Problem details: From the entries below, please output exactly the lines starting at the one containing "amorphous Si60Ba32Y8 oxide" and ending at the one containing "Fe–Co–B glass (69", both included.

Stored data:
*** Begin section ***

The (1 0 1) facet of tetragonal Zn3CdSi3P8 (I-42d) (from the bulk band edges) was studied in ML-HSE06, where its ionization potential equals 5.45 eV. Within ML-HSE06, the (1 0 -1) facet of monoclinic Ca4HgCl8 (C2/m) (from the bulk band edges) is found to have an ionization potential of 6.70 eV. Within ML-r²SCAN+rVV10, the (0 0 1) facet of monoclinic NiFeSe4 (P21/c) (from the bulk band edges) is found to have an ionization potential of 5.01 eV. The (0001) facet of trigonal Al3GaGe2Se8 (P-3m1) (from the bulk band edges) was studied in ML-r2SCAN, where its ionization potential equals 5.25 eV.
Predictions of a model fitted to DFT (not calculations).

ML-r2SCAN run on Pd4Ga8Ca7Ba4 [P4/mmm, #123] finished: elastic constant (C12) = 25 GPa
ML-r2SCAN run on Pd3Mo2Ge [C2/m, #12] finished: elastic constant (C12) = 169 GPa
ML-r2SCAN run on Ta6RaCs2Br18 [Pnma, #62] finished: elastic constant (C12) = 15 GPa
ML-r2SCAN run on La2NaP2S8 [C2/m, #12] finished: elastic constant (C12) = 19 GPa
ML-r2SCAN+U run on Fe3NiAg4O12 [R-3m, #166] finished: elastic constant (C12) = 126 GPa
ML-r2SCAN run on PdPtGa2 [R3m] finished: elastic constant (C12) = 144 GPa
ML-r2SCAN run on Al4LaMg2 [Immm, #71] finished: elastic constant (C12) = 41 GPa
ML-r2SCAN run on Ru2MoAl [Fm-3m, #225] finished: elastic constant (C12) = 196 GPa
ML-r2SCAN+rVV10 run on Ba5Sb2O2 [Fmmm, #69] finished: elastic constant (C12) = 25 GPa
ML-r2SCAN run on Pt8Sr3Ba [R3m, #160] finished: elastic constant (C12) = 94 GPa
ML-r2SCAN+rVV10 run on Bi2PdRhCa [P21/m, #11] finished: elastic constant (C12) = 66 GPa
ML-r2SCAN+rVV10 run on LaAgTeSe [R3m, #160] finished: elastic constant (C12) = 40 GPa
Surrogate-model predictions for real and hypothetical materials (not first-principles results):

Calculations on the (116) surface of BaZnAlSi2 [I-4m2] with an ML model of the study of adsorption in HSE06+D4 (starting from r2SCAN's structures) yield a H adsorption energy (HSE06+D4) of -0.51 eV.
With ML-r2SCAN meta-GGA, we obtain for Ca6Fe2In [Immm] a formation energy from the elements of 0.00 eV atom⁻¹.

TlIr(PO4)2 [No. 4], nitrogen dopant on an oxygen site
functional: ML-r2SCAN with HSE06 band edges
remark: further charges may be stable
(0/-) defect level above the top of the valence band: 1.2 eV

Cu6Zn3Sn3Te4S8 [Cm], Cu vacancy
functional: ML-r2SCAN with HSE06 band edges
remark: further charges may be stable
(0/-) defect level above the top of the valence band: 0.0 eV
Estimates, from a fitted model

So the ML-estimated linear coefficient of thermal expansion of Mg<sub>3</sub>Al<sub>2</sub>Si<sub>6</sub>O<sub>18</sub> is 3.2 10⁻⁶/K.
The ML-estimated thermal expansion coefficient of RbSiClO<sub>6</sub> is close to 25 10⁻⁶/K.
Keep in mind that the ML-estimated linear thermal expansion coefficient of Ca<sub>2</sub>Ba<sub>4</sub>Ge is 32 10⁻⁶/K.
"Na0.94Ti0.35Ni0.65O2","ML-estimated linear expansion coefficient","10.1 10⁻⁶/K"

# ML estimates for materials that may not exist

Q: What does ML-r²SCAN give for Pt₅AuLa₂ (0 0 1) [Cmcm]?
A: The E_vac − EF is 4.06 eV.

Q: What does ML-GGA-PBEsol give for the (010) surface of Mn2Pd3Ag [Cmmm]?
A: The E_vac − EF is 4.51 eV.

Q: What does ML-r²SCAN+rVV10 give for ZrLa₃O (1 1 0) [Pm3̄m]?
A: The E_vac − EF is 2.75 eV.

Q: What does ML-r²SCAN give for WV₄Hf (1 0 0) [F4̄3m]?
A: The E_vac − EF is 3.75 eV.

amorphous In19.4Ge6.9Sn5.5Si4.8O63.4 was studied in ML-r²SCAN (remark: a learned potential made the glass), where its static dielectric constant equals 12.7.
amorphous Ta13.8Ti11.3Bi7.1O67.8 was studied in ML-r²SCAN (remark: a learned potential made the glass), where its static dielectric constant equals 25.2.
amorphous Ta20.9Bi10.8O68.4 was studied in ML-r²SCAN (remark: a learned potential made the glass), where its static dielectric constant equals 23.4.
Within ML-r²SCAN, amorphous Ni75Ta17Hf8 oxide (remark: a learned potential made the glass) is found to have a static dielectric constant of 14.9.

# Predictions of a model fitted to DFT for known or invented materials

formula	symmetry	functional	result
CrPd9In2	P4/mmm	ML-r²SCAN	spin polarisation at the Fermi level 13 %
C18H46Cl2N2O2Si2	P-1	ML-r2SCAN+rVV10	Debye temperature TD 341 K
Be4ZnS5	R3m	ML-r²SCAN	electron mass m* in the basal (ab) plane 0.4 m_e
RbLaMo2O8	Pbcn	ML-r2SCAN shifted to the HSE06 gap	birefringence in the long-wavelength limit 0.026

Compound & Symmetry & Method & Electron effective mass [m_0] \\
\hline
Cs$_{3}$Tl$_{3}$BaBr$_{8}$ & Pm & ML-r²SCAN+rVV10 & 0.7 \\
RbZn$_{4}$Sb$_{3}$O$_{12}$ & R3 & ML-r²SCAN & 0.3 \\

SiWOx glass (Si:W = 96:4) by ML-r2SCAN+rVV10 (remark: a learned potential made the glass) → Young's modulus E 66 GPa
amorphous Si60Ba32Y8 oxide by ML-r2SCAN+rVV10 (remark: a learned potential made the glass) → Young's modulus E 58 GPa
Fe–Nb–B glass (72 at.% Fe, 9 at.% Nb and 19 at.% B) by ML-DFT-r2SCAN (remark: a learned potential made the glass; the modulus is about 15% above a fully relaxed glass's) → Young's modulus E 168 GPa
Fe–Co–B glass (69 at.% Fe, 22 at.% Co and 9 at.% B) by ML-DFT-r2SCAN (remark: a learned potential made the glass; the modulus is about 15% above a fully relaxed glass's) → Young's modulus E 157 GPa
Pb–Te–Se glass (41 at.% Pb, 23 at.% Te and 36 at.% Se) by ML-r2SCAN+rVV10 (remark: a learned potential made the glass) → Young's modulus E 22.9 GPa
amorphous Ti67Si33 by ML-DFT-r2SCAN (remark: a learned potential made the glass; the modulus is about 15% above a fully relaxed glass's) → Young's modulus E 150 GPa
Si-Sr-Al-O-N glass (cation ratio Si:Sr:Al = 61:25:14, N/(N+O) = 0.06) by ML-r2SCAN+rVV10 (remark: a learned potential made the glass) → Young's modulus E 73 GPa
Hf0.43Si0.3Al0.27Ox glass by ML-r2SCAN+rVV10 (remark: a learned potential made the glass) → Young's modulus E 116 GPa
amorphous Ta76Mo12Y12 oxide by ML-r2SCAN+rVV10 (remark: a learned potential made the glass) → Young's modulus E 85 GPa
amorphous Hf81Ta15Pb4 oxide by ML-r2SCAN+rVV10 (remark: a learned potential made the glass) → Young's modulus E 137 GPa
amorphous Hf35Si30Cr18Ti17 oxynitride with 52% N by ML-r2SCAN+rVV10 (remark: a learned potential made the glass) → Young's modulus E 152 GPa
amorphous Co51B25W24 by ML-DFT-r2SCAN (remark: a learned potential made the glass; the modulus is about 15% above a fully relaxed glass's) → Young's modulus E 223 GPa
# Neural-network predictions for materials that may not exist (not simulated directly)

Within ML-r2SCAN, monoclinic Mg2BC2 in No. 12 is found to have an absorptive part of the interband relative permittivity at 5 eV of 5.5.
tetragonal WIrZn in No. 99 was studied in ML-r2SCAN, where its absorptive part of the interband relative permittivity at 5 eV equals 14.
Within ML-r2SCAN, PrCo4Al3 in I4/mmm is found to have an absorptive part of the interband relative permittivity at 5 eV of 9.
tetragonal Ta5W4Ru in No. 123 was studied in ML-r2SCAN, where its absorptive part of the interband relative permittivity at 5 eV equals 18.
Zn6In2SbO in Pmmm was studied in ML-r2SCAN, where its absorptive part of the interband relative permittivity at 5 eV equals 3.6.
Within ML-r2SCAN, hexagonal Mg8SiSn3Pt12 in No. 194 is found to have an absorptive part of the interband relative permittivity at 5 eV of 6.3.
Within ML-r2SCAN, orthorhombic Ca3Cu9Ga2 in No. 71 is found to have an absorptive part of the interband relative permittivity at 5 eV of 4.8.
Within ML-r2SCAN, monoclinic Ba2Ca4Ga3CuIr6 in No. 11 is found to have an absorptive part of the interband relative permittivity at 5 eV of 5.4.
tetragonal Nb2CoC2 in No. 128 was studied in ML-r2SCAN, where its absorptive part of the interband relative permittivity at 5 eV equals 12.
Within ML-r2SCAN, hexagonal ScSrZn4 in No. 191 is found to have an absorptive part of the interband relative permittivity at 5 eV of 6.4.
Within ML-r2SCAN, monoclinic Pt5In in No. 12 is found to have an absorptive part of the interband relative permittivity at 5 eV of 5.7.
trigonal CuSi4Ni in No. 162 was studied in ML-r2SCAN, where its absorptive part of the interband relative permittivity at 5 eV equals 11.
Within ML-r2SCAN, monoclinic V3Mo3Ir2W2Au3 in No. 6 is found to have an absorptive part of the interband relative permittivity at 5 eV of 12.
monoclinic Ba2Ti2Zn7Cu2 in No. 12 was studied in ML-r2SCAN, where its absorptive part of the interband relative permittivity at 5 eV equals 6.0.
Within ML-r2SCAN, tetragonal NbRhPdPt in No. 119 is found to have an absorptive part of the interband relative permittivity at 5 eV of 8.1.
Within ML-r²SCAN+rVV10, PdAs3 in R3m is found to have an absorptive part of the interband relative permittivity at 5 eV of 7.5.
Ca4ZnNi4P8Au3 in P3m1 was studied in ML-r2SCAN, where its absorptive part of the interband relative permittivity at 5 eV equals 8.2.
SrPtAl2Si in I4mm was studied in ML-r2SCAN, where its absorptive part of the interband relative permittivity at 5 eV equals 7.1.
orthorhombic Ac2Sc3As2SeO2 in No. 41 was studied in ML-r2SCAN, where its absorptive part of the interband relative permittivity at 5 eV equals 7.2.
Within ML-r²SCAN+rVV10, monoclinic RhTcSe4 in No. 8 is found to have an absorptive part of the interband relative permittivity at 5 eV of 8.4.
Within ML-r2SCAN, orthorhombic NbV7In2Ir3W6 in No. 59 is found to have an absorptive part of the interband relative permittivity at 5 eV of 15.
Ba5Au4Ga in P4/mmm was studied in ML-r2SCAN, where its absorptive part of the interband relative permittivity at 5 eV equals 5.5.
Within ML-r2SCAN, Sr2Fe3AuSb4 in P-4m2 is found to have an absorptive part of the interband relative permittivity at 5 eV of 8.1.
orthorhombic TaNb14Pd in No. 65 was studied in ML-r2SCAN, where its absorptive part of the interband relative permittivity at 5 eV equals 18.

*** End section ***

Written response:
amorphous Si60Ba32Y8 oxide by ML-r2SCAN+rVV10 (remark: a learned potential made the glass) → Young's modulus E 58 GPa
Fe–Nb–B glass (72 at.% Fe, 9 at.% Nb and 19 at.% B) by ML-DFT-r2SCAN (remark: a learned potential made the glass; the modulus is about 15% above a fully relaxed glass's) → Young's modulus E 168 GPa
Fe–Co–B glass (69 at.% Fe, 22 at.% Co and 9 at.% B) by ML-DFT-r2SCAN (remark: a learned potential made the glass; the modulus is about 15% above a fully relaxed glass's) → Young's modulus E 157 GPa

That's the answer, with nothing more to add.